Your job is to copy every line in the material containing the word "possibly".

─── DATA FOR ANALYSIS

Formula, Theory, Free energy of segregation to grain boundaries [eV]
K solute in Ti at 750 K, ML-r2SCAN, -0.49
Au solute in Al at 800 K, ML-r2SCAN, -0.43
O solute in Cu at 500 K, ML-r2SCAN, -0.87
Sn in hcp Co at 900 K, ML-r2SCAN, -0.55
Zr solute in Al at 900 K, ML-r2SCAN, -0.42
Re in Pd at 500 K, ML-r2SCAN, -0.18
V solute in Ni at 750 K, ML-r2SCAN, -0.18
F solute in Al at 850 K, ML-r2SCAN, -0.72
Ca in Cu at 750 K, ML-r2SCAN, -1.34
Na solute in Rh at 600 K, ML-r2SCAN, -0.75
Cl in Ti at 400 K, ML-r2SCAN, -0.43
tellurium in hexagonal close-packed cobalt at 850 K, ML-r2SCAN, -0.75
Br solute in Ti at 850 K, ML-r2SCAN, -0.53
lithium in hexagonal close-packed cobalt at 750 K, ML-r2SCAN, -0.19
Mn solute in W at 800 K, ML-r2SCAN, -0.63
Pt solute in Au at 600 K, ML-r2SCAN, -0.06
O solute in Ta at 600 K, ML-r2SCAN, -1.38
Br solute in Al at 450 K, ML-r2SCAN, -1.65
Tl in Ag at 600 K, ML-r2SCAN, -0.24
Y solute in Al at 800 K, ML-r2SCAN, -0.91
Nb solute in Pd at 700 K, ML-r2SCAN, -0.08
In solute in Al at 500 K, ML-r2SCAN, -0.51
Tl solute in Pd at 500 K, ML-r2SCAN, -0.28
Ni solute in Ru at 500 K, ML-r2SCAN, -0.38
# Predictions of a model fitted to DFT for materials that may not exist

When Sr6Ge5Au2N6 in P21/m, no. 11 is calculated with ML-r2SCAN, the cell volume per atom is 19.9 A^3/atom. We ran ML-r2SCAN on Sr2Pd6SnB in R-3m and found that its Debye temperature TD is 243 K. When Mn2CrPS6 in C2/c, no. 15 is calculated with ML-r²SCAN+rVV10, the energy gain of the FM state over the most stable alternative spin configuration is -13 meV per magnetic atom. We ran ML-r²SCAN shifted to the HSE06 gap on La3TmTe2Cl4O9 in Pnma, no. 62 and found that its photon energy at which the direct absorption coefficient reaches 10 μm⁻¹ is 4.98 eV.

According to ML-RPBE, the (102) surface of CuCoIrO6 (P-1) has a RPBE adsorption energy of OH of 1.10 eV.
At the ML-RPBE level, a (101)-oriented surface of Ag₂Mg₉Ba₃ (Immm) shows an energy of hydrogen adsorption with the revised Perdew–Burke–Ernzerhof (RPBE) functional of -0.38 eV.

{"formula": "Hf3ZrN4", "sg": "#221", "xc": "ML-r²SCAN", "room-temperature resistivity [micro-ohm cm]": 14.6}
{"formula": "YNbCoB4", "sg": "Fddd", "xc": "ML-r²SCAN", "room-temperature resistivity [micro-ohm cm]": 37.8}
{"formula": "TaMoP2Pd2", "sg": "P4/mmm", "xc": "ML-PBEsol+SOC", "room-temperature resistivity [micro-ohm cm]": 38.4}
{"formula": "Ti3As2S", "sg": "#194", "xc": "ML-PBEsol+SOC", "room-temperature resistivity [micro-ohm cm]": 48}
{"formula": "BaCu2Ge", "sg": "#59", "xc": "ML-GGA-PBEsol", "room-temperature resistivity [micro-ohm cm]": 33.0}
{"formula": "Hf2V3Fe", "sg": "#166", "xc": "ML-r²SCAN", "room-temperature resistivity [micro-ohm cm]": 35.1}
{"formula": "CoMnGe", "sg": "#194", "xc": "ML-r²SCAN", "room-temperature resistivity [micro-ohm cm]": 28.1}
{"formula": "VTa2Si", "sg": "#225", "xc": "ML-GGA-PBEsol", "room-temperature resistivity [micro-ohm cm]": 59}
{"formula": "Ba4TiIn4Ni2Sn", "sg": "#25", "xc": "ML-r²SCAN", "room-temperature resistivity [micro-ohm cm]": 122}
{"formula": "La2Ta7Sb4IrRh6", "sg": "#62", "xc": "ML-r²SCAN", "room-temperature resistivity [micro-ohm cm]": 110}
{"formula": "Zr3PN", "sg": "Cmcm", "xc": "ML-r²SCAN", "room-temperature resistivity [micro-ohm cm]": 44.4}
{"formula": "Li2AgAu2", "sg": "#166", "xc": "ML-r²SCAN", "room-temperature resistivity [micro-ohm cm]": 8.1}
{"formula": "Y2Sc4Sn3Sb6Te3", "sg": "I-4", "xc": "ML-r²SCAN", "room-temperature resistivity [micro-ohm cm]": 43.5}
{"formula": "Fe7Al2", "sg": "#164", "xc": "ML-GGA-PBEsol", "room-temperature resistivity [micro-ohm cm]": 20.9}
{"formula": "SrAuO2", "sg": "#123", "xc": "ML-GGA-PBEsol", "room-temperature resistivity [micro-ohm cm]": 12.6}
{"formula": "KInSb3P", "sg": "#225", "xc": "ML-GGA-PBEsol", "room-temperature resistivity [micro-ohm cm]": 60}
{"formula": "Pr3TmTaCo6Si7", "sg": "#129", "xc": "ML-GGA-PBEsol", "room-temperature resistivity [micro-ohm cm]": 39.4}
{"formula": "BiTe", "sg": "Fm-3m", "xc": "ML-GGA-PBEsol", "room-temperature resistivity [micro-ohm cm]": 16.0}
{"formula": "ThTaMn2Nb2Ru2", "sg": "P4mm", "xc": "ML-r²SCAN", "room-temperature resistivity [micro-ohm cm]": 32.8}
{"formula": "Ba6Sn3RuRh2", "sg": "R3m", "xc": "ML-r²SCAN", "room-temperature resistivity [micro-ohm cm]": 131}
{"formula": "Ti6AuGa", "sg": "#200", "xc": "ML-GGA-PBEsol", "room-temperature resistivity [micro-ohm cm]": 66}
{"formula": "PtSi", "sg": "#63", "xc": "ML-r²SCAN", "room-temperature resistivity [micro-ohm cm]": 25.9}
{"formula": "Ti2Mg2Ag", "sg": "I4/mmm", "xc": "ML-r²SCAN", "room-temperature resistivity [micro-ohm cm]": 24.4}
{"formula": "LiErCu2", "sg": "#225", "xc": "ML-r²SCAN", "room-temperature resistivity [micro-ohm cm]": 15.9}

Machine-learning estimates for materials that may not exist:

When ordered LiBr0.75Cl0.25 in Pmn21, #31 is calculated with ML-r2SCAN shifted to the HSE06 gap, the ideal solar cell efficiency η (thickness L = 0.5 μm, direct absorption) is 0.0 %.
When GeTe6O13 in R-3 is calculated with ML-r2SCAN+U shifted to the HSE06 gap, the ideal solar cell efficiency η (thickness L = 0.5 μm, direct absorption) is 0.0 %.
We ran ML-r2SCAN+rVV10 shifted to the HSE06 gap on PuAgH2I8 in P-1, #2 and found that its ideal solar cell efficiency η (thickness L = 0.5 μm, direct absorption) is 23.1 %.
When PbCu2BaS4 in P3121, #152 is calculated with ML-r2SCAN shifted to the HSE06 gap, the ideal solar cell efficiency η (thickness L = 0.5 μm, direct absorption) is 31.0 %.
We ran ML-r2SCAN+rVV10 shifted to the HSE06 gap on MnS2 in C2/m, #12 and found that its ideal solar cell efficiency η (thickness L = 0.5 μm, direct absorption) is 16.9 %.
We ran ML-r2SCAN+rVV10 shifted to the HSE06 gap on C15H10N4O2 in P-1, #2 and found that its ideal solar cell efficiency η (thickness L = 0.5 μm, direct absorption) is 6.5 %.
We ran ML-r2SCAN+U shifted to the HSE06 gap on CrLiF6 in Cmcm, #63 and found that its ideal solar cell efficiency η (thickness L = 0.5 μm, direct absorption) is 3.9 %.
We ran ML-r2SCAN+rVV10 shifted to the HSE06 gap on C15H22O3 in P1 and found that its ideal solar cell efficiency η (thickness L = 0.5 μm, direct absorption) is 0.0 %.
When CaNaF4 in C2/c, #15 is calculated with ML-r2SCAN shifted to the HSE06 gap, the ideal solar cell efficiency η (thickness L = 0.5 μm, direct absorption) is 4.3 %.
We ran ML-r2SCAN+rVV10 shifted to the HSE06 gap on C3H6N4O5 in P21/c, #14 and found that its ideal solar cell efficiency η (thickness L = 0.5 μm, direct absorption) is 0.0 %.
When EuKPSe4 in Pnma, #62 is calculated with ML-r2SCAN+rVV10 shifted to the HSE06 gap, the ideal solar cell efficiency η (thickness L = 0.5 μm, direct absorption) is 27.5 %.
When Sn2MgCaS4 in P2/m, #10 is calculated with ML-r2SCAN+rVV10 shifted to the HSE06 gap, the ideal solar cell efficiency η (thickness L = 0.5 μm, direct absorption) is 15.5 %.
We ran ML-r2SCAN+rVV10 shifted to the HSE06 gap on AgLiBr2 in P3m1, #156 and found that its ideal solar cell efficiency η (thickness L = 0.5 μm, direct absorption) is 1.6 %.
We ran ML-r2SCAN shifted to the HSE06 gap on Rb2HPO4 in P21, #4 and found that its ideal solar cell efficiency η (thickness L = 0.5 μm, direct absorption) is 0.0 %.
When SnDyNaO4 in Pnma, #62 is calculated with ML-r2SCAN shifted to the HSE06 gap, the ideal solar cell efficiency η (thickness L = 0.5 μm, direct absorption) is 0.0 %.
We ran ML-r2SCAN shifted to the HSE06 gap on SnAc3P8O20 in P42nm, #102 and found that its ideal solar cell efficiency η (thickness L = 0.5 μm, direct absorption) is 7.4 %.
When K5In2GaBr8 in I4/mmm is calculated with ML-r2SCAN+rVV10 shifted to the HSE06 gap, the ideal solar cell efficiency η (thickness L = 0.5 μm, direct absorption) is 12.3 %.
We ran ML-r2SCAN+U shifted to the HSE06 gap on Co3Ga4(PO4)6 in P-1 and found that its ideal solar cell efficiency η (thickness L = 0.5 μm, direct absorption) is 0.1 %.
When Li2ScO2Cl in Pmmn is calculated with ML-r2SCAN shifted to the HSE06 gap, the ideal solar cell efficiency η (thickness L = 0.5 μm, direct absorption) is 0.1 %.
We ran ML-r2SCAN+U shifted to the HSE06 gap on PuNiK2O6 in P-62m, #189 and found that its ideal solar cell efficiency η (thickness L = 0.5 μm, direct absorption) is 18.1 %.
We ran ML-r2SCAN shifted to the HSE06 gap on SrMnF6 in P-1 and found that its ideal solar cell efficiency η (thickness L = 0.5 μm, direct absorption) is 0.0 %.
We ran ML-r2SCAN+rVV10 shifted to the HSE06 gap on Cs3CeSb2S8 in P21/c and found that its ideal solar cell efficiency η (thickness L = 0.5 μm, direct absorption) is 2.2 %.
When Mg3SiAs4 in Pnma is calculated with ML-r2SCAN shifted to the HSE06 gap, the ideal solar cell efficiency η (thickness L = 0.5 μm, direct absorption) is 22.2 %.
We ran ML-r2SCAN shifted to the HSE06 gap on Fr3La(VO4)2 in P-3m1 and found that its ideal solar cell efficiency η (thickness L = 0.5 μm, direct absorption) is 0.0 %.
Neural-network predictions for possibly hypothetical materials

[ML-r²SCAN with HSE06 band edges] Bi2GeO5 (space group Cmc21), O vacancy, in the growth that favours it most (remark: further charges may be stable): formation energy (EF = Eg/2) = 0.23 eV
[ML-DFT (r2SCAN)] NaBiSiS₄ (space group P3), (112̄0) surface plane, from the bulk band edges: ionization potential = 6.33 eV
[ML-DFT (r2SCAN)] DyZr₃N₂ (space group P3̄m1): heat of formation = -1.30 eV atom⁻¹
[ML-DFT (LDA)] ThRu₂B₂ (space group Fddd): B0 = 222 GPa
[ML-r²SCAN+rVV10] triclinic HfZrO₄(101) [baddeleyite (-101)] covered by hexagonal MnSb(101̄0) (remark: this method failed a lab check): work of separation (WoS) = 0.65 J m⁻²
[ML-r²SCAN+rVV10] single-layer GeS/Mg(0001) interface: unrelaxed work of adhesion = 0.69 J m⁻²
[ML-r²SCAN+rVV10 with HSE06 band edges] Li2InIrS4 (space group R-3m), Li vacancy, in the growth that favours it most (remark: further charges may be stable): formation energy (EF = Eg/2) = -0.09 eV
[ML-DFT (r2SCAN)] Na/InAs(001) contact: interfacial energy = -0.92 J m⁻²
[ML-r²SCAN with hybrid band edges] a-HfGeO₄ on a GaN substrate (remark: a learned potential made the glass; this method failed a lab check): conduction-band edge of HfGeO₄ above that of GaN = 1.60 eV
[ML-DFT (r2SCAN)] Li₂CuAs (space group P6₃/mmc): B0 = 57 GPa
[ML-DFT (r2SCAN)] Y3V2ZnGaO12 (space group R-3): B0 = 167 GPa
[ML-r²SCAN with hybrid band edges] a-Sc₀.₇Si₀.₃O₁.₆₅ on a single-layer WSe₂ substrate (remark: a learned potential made the glass; this method failed a lab check): conduction-band edge of Sc₀.₇Si₀.₃O₁.₆₅ above that of WSe₂ = 1.90 eV
[ML-r²SCAN+rVV10 with HSE06 band edges] Pm-3m TiIr3(100) on Fm-3m NaI(100) (remark: this method failed a lab check): Schottky barrier to the conduction band = 1.59 eV
[ML-r²SCAN+U] GdCu₃Al₄O₁₂ (space group Im3̄) (remark: without LO-TO splitting): highest Γ-point phonon frequency = 723 1/cm
[ML-r²SCAN with hybrid band edges] a-Hf₀.₇Al₀.₃O₁.₈₅ on an AlGaAs₂ substrate (remark: a learned potential made the glass; this method failed a lab check): conduction-band edge of Hf₀.₇Al₀.₃O₁.₈₅ above that of AlGaAs₂ = 1.47 eV
[ML-DFT (r2SCAN)] Ni₅Pd₂C (space group P4/mmm), (201) surface plane: vacuum work function = 4.90 eV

Properties predicted by machine learning for possibly hypothetical materials (not first-principles results)

Formula, Method, Specific mass [g/cm³]
"Si–Sr–O–N glass (23.5 at.% Si, 20 at.% Sr, 35.6 at.% O and 20.9 at.% N)", an ML model of a learned potential, 3.67
TiTeSe glass (atomic ratio Ti:Te:Se = 24:14:62), an ML model of a learned potential, 4.51
GaGeAsTeSe glass (atomic ratio Ga:Ge:As:Te:Se = 14:26:10:45:5), an ML model of a learned potential, 5.17
"Mg–Ta–La–O–N glass (24.5 at.% Mg, 14 at.% Ta, 5.2 at.% La, 34.3 at.% O and 22 at.% N)", an ML model of a learned potential, 5.65
SiSbSeS glass (atomic ratio Si:Sb:Se:S = 15:5:63:17), an ML model of a learned potential, 3.45
amorphous Ge12As22Se66, an ML model of a learned potential, 4.08
amorphous Se74Al26 oxynitride with 40% N, an ML model of a learned potential, 3.70
"Ga–La–O–N glass (32.8 at.% Ga, 9.3 at.% La, 47.5 at.% O and 10.4 at.% N)", an ML model of a learned potential, 4.88
GaSiTe glass (atomic ratio Ga:Si:Te = 18:27:55), an ML model of a learned potential, 4.46
GaGeAsTeSe glass (atomic ratio Ga:Ge:As:Te:Se = 16:17:21:40:6), an ML model of a learned potential, 5.09
"Si–Al–O–N glass (34.3 at.% Si, 3.4 at.% Al, 39.2 at.% O and 23 at.% N)", an ML model of a learned potential, 2.62
GeSiSe glass (atomic ratio Ge:Si:Se = 17:6:77), an ML model of a learned potential, 3.77
"La–Si–Ti–O glass (18.6 at.% La, 15.3 at.% Si, 2.6 at.% Ti and 63.6 at.% O)", an ML model of a learned potential, 4.68
"La–Si–O–N glass (23.3 at.% La, 16.2 at.% Si, 47.2 at.% O and 13.3 at.% N)", an ML model of a learned potential, 5.12
amorphous Ge35Si16S49, an ML model of a learned potential, 2.79
GeSiTe glass (atomic ratio Ge:Si:Te = 12:21:67), an ML model of a learned potential, 4.61
SiS glass (atomic ratio Si:S = 19:81), an ML model of a learned potential, 1.80
amorphous Si64Ti14Y13Ta9 oxynitride with 35% N, an ML model of a learned potential, 3.72
"Si–Al–Y–O–N glass (23.8 at.% Si, 11.7 at.% Al, 2.3 at.% Y, 49.8 at.% O and 12.5 at.% N)", an ML model of a learned potential, 2.77
AsSbSeS glass (atomic ratio As:Sb:Se:S = 18:9:29:44), an ML model of a learned potential, 3.58
GaGeSe glass (atomic ratio Ga:Ge:Se = 20:22:58), an ML model of a learned potential, 4.57
amorphous Y64As27La9 oxynitride with 11% N, an ML model of a learned potential, 4.97
amorphous Ti42Al36Si22 oxide, an ML model of a learned potential, 3.25
amorphous As18Sb27Se55, an ML model of a learned potential, 4.88
"Si–Mg–Ta–Al–O–N glass (19.6 at.% Si, 11.9 at.% Mg, 5.7 at.% Ta, 3.7 at.% Al, 35.5 at.% O and 23.6 at.% N)", an ML model of a learned potential, 3.84
GeSbTe glass (atomic ratio Ge:Sb:Te = 14:7:79), an ML model of a learned potential, 5.60
amorphous Al52Sb39Hf9 oxide, an ML model of a learned potential, 4.21
GeSbTeSe glass (atomic ratio Ge:Sb:Te:Se = 45:25:13:17), an ML model of a learned potential, 5.28
amorphous Ge55Al45 oxide, an ML model of a learned potential, 3.29
amorphous Sr62Mg29Ti9 oxide, an ML model of a learned potential, 4.04
GaSiTeSe glass (atomic ratio Ga:Si:Te:Se = 10:18:60:12), an ML model of a learned potential, 4.60
"Si–Sr–O–N glass (25.3 at.% Si, 16.2 at.% Sr, 42.2 at.% O and 16.4 at.% N)", an ML model of a learned potential, 3.46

# Values estimated by a neural network for materials that may not exist (not first-principles results)

ML-r2SCAN+rVV10 gives Pnma BaCO3(101) on I41/a BaAu2O4(110) an interfacial dipole energy of -1.5 eV.

ML-DFT (r2SCAN) gives ordered PtTe0.5Se0.5 [R3m] a figure of merit ρλ along the optimal transport axis of 10 ×10⁻¹⁶ Ω m².

ML-r2SCAN+rVV10 gives NaCuCr2 [P21/m] a volumetric mass density of 4.7 g/cc.

ML-DFT (r2SCAN) gives Na3LaU2BP9N6 [C2/m] a gap to the next-higher conduction band of 0.0 eV.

Output of a DFT surrogate.

Mg2Rb3K3Sb3F19 in Cmcm by ML-r2SCAN+SOC -> spin splitting of the conduction band 0 meV
SrCa2LaRu intermetallic in P4/mmm by ML-r²SCAN -> bulk modulus of elasticity 30 GPa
# Machine-learning estimates for real and hypothetical materials

According to ML-r2SCAN, Hf3Co2Pd5Au10 in P4/mmm has a bulk resistivity at room temperature of 25.0 μΩ·cm.

According to ML-r2SCAN, the In_Pd + Pd_In antisite pair in MnPd6In in P4/mmm (charge: 0) has a site-exchange energy for two neighboring atoms of 0.50 eV.

According to ML-r2SCAN+rVV10, an YAg (100)/TiN (100) stack (remark: this method failed a lab check) has a work of separation per unit area of 2.03 J/m2.

According to ML-r2SCAN+rVV10, a HoRh (110)/In2S3 (001) stack (remark: this method failed a lab check) has a work of separation per unit area of 1.95 J/m2.

According to ML-r2SCAN+U+rVV10, FeCu2(BO3)2 in R3 (remark: without LO-TO splitting) has a highest phonon wavenumber at q = 0 (without LO–TO splitting) of 1262 cm-1.

At the ML-r2SCAN level, the (112) surface of Mn3RuO4 in I4/mmm shows a γ_surf of 1.17 J/m2.

According to ML-r2SCAN+rVV10 with HSE06 band edges, the Cu3Au (111)–SiO2 (110) (rutile type) interface has an electron injection barrier of 3.37 eV.

According to an ML model of the study of adsorption in HSE06 (starting from r2SCAN's structures), the (001) surface of Pr2Pt5B4 in C2/m has an oxygen adsorption energy calculated with the HSE06 hybrid functional of -1.01 eV.

At the ML-r2SCAN level, amorphous SiO2/HfO2 with an oxide layer of 75% Li and 25% Ag (remark: a learned potential made the glass; this method failed a lab check; the HfO2 is largely crystalline) shows a threshold voltage shift ΔVth of -1.050 V.

At the ML-r2SCAN level, LaIr2Ga3Al6 in P6/mmm shows an estimated electronic band gap of 0.00 eV.

At the ML-r2SCAN level, MoSi63 in P-43m shows an estimated electronic band gap of 0.44 eV.

At the ML-RPBE level, the (102) face of AlSrTl2 in Amm2 shows a ΔE_N (RPBE) of -0.47 eV.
## Ra2HfB4PbO12 (No. 148)
ML-HSE results
electronic permittivity: 3.31

## K2MgCl4 (No. 62)
ML-r²SCAN and r²SCAN+rVV10 results
electronic permittivity: 2.28

## CoAsP2O7 (No. 5)
ML-HSE06, on the structure from r²SCAN results
electronic permittivity in HSE06: 3.16

## lithium metatitanate (No. 15)
ML-r²SCAN results
electronic permittivity: 4.40

## Zn5NiO6 (No. 12)
ML-HSE06, on the structure from r²SCAN results
electronic permittivity: 4.42

## YReNSeF2 (R-3m)
ML-r²SCAN results
electronic permittivity by r2SCAN: 6.39

## PrAsO4 (I41/a)
ML-r²SCANh results
electronic permittivity: 3.56

## BaAu2GeSe4 (No. 23)
ML-r²SCAN and r²SCAN+rVV10 results
electronic permittivity: 7.26

## ScB3O6 (No. 5)
ML-r²SCAN results
electronic permittivity by r2SCAN: 2.78

## LiBSe2 (No. 122)
ML-HSE results
electronic permittivity: 5.75

## CaTi4O9 (C2/m)
ML-HSE results
electronic permittivity: 4.48

## Al2TeO4 (No. 87)
ML-r²SCAN and r²SCAN+rVV10 results
electronic permittivity: 4.25

## Al4In2Te11O2 (No. 161)
ML-HSE results
electronic permittivity: 8.7

## Ba2Y3Al5Te14 (P21)
ML-HSE results
electronic permittivity: 6.95

## B2SbP (P-4m2)
ML-HSE results
electronic permittivity: 9.6

## CdZn4Se5 (No. 119)
ML-r²SCAN results
electronic permittivity by r2SCAN: 6.44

{"formula": "YCo2Zn", "sg": "Pnma, #62", "xc": "ML-r²SCAN", "interband ε2 (1 eV)": 38.2}
{"formula": "TaMgAu3", "sg": "Cmcm, #63", "xc": "ML-r²SCAN", "daylight through a 10 nm film [%]": 23.9}
{"formula": "Co3Se4 (tricobalt tetraselenide)", "sg": "R-3, #148", "xc": "ML-r²SCAN", "longitudinal sound speed [km/s]": 4.34}
{"formula": "Cu2Rh9Bi", "sg": "P4/mmm, #123", "xc": "ML-r²SCAN", "density [g/cm³]": 12.3}
{"formula": "Zr6GaPt", "sg": "Pm-3, #200", "xc": "ML-r²SCAN", "Poisson ratio": 0.341}
{"formula": "Rb2GeO3", "sg": "P21/c, #14", "xc": "ML-r²SCAN", "birefringence": 0.034}
{"formula": "Sc2MnPt", "sg": "P4/mmm", "case": "(001) surface", "xc": "ML-r²SCAN", "tensile surface stress averaged over directions [N/m]": 1.01}
{"formula": "MgCdTe2", "sg": "P3m1, #156", "xc": "ML-r2SCAN+rVV10", "Debye temperature [K]": 171}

──────

**SOLUTION BELOW:**
Neural-network predictions for possibly hypothetical materials
Properties predicted by machine learning for possibly hypothetical materials (not first-principles results)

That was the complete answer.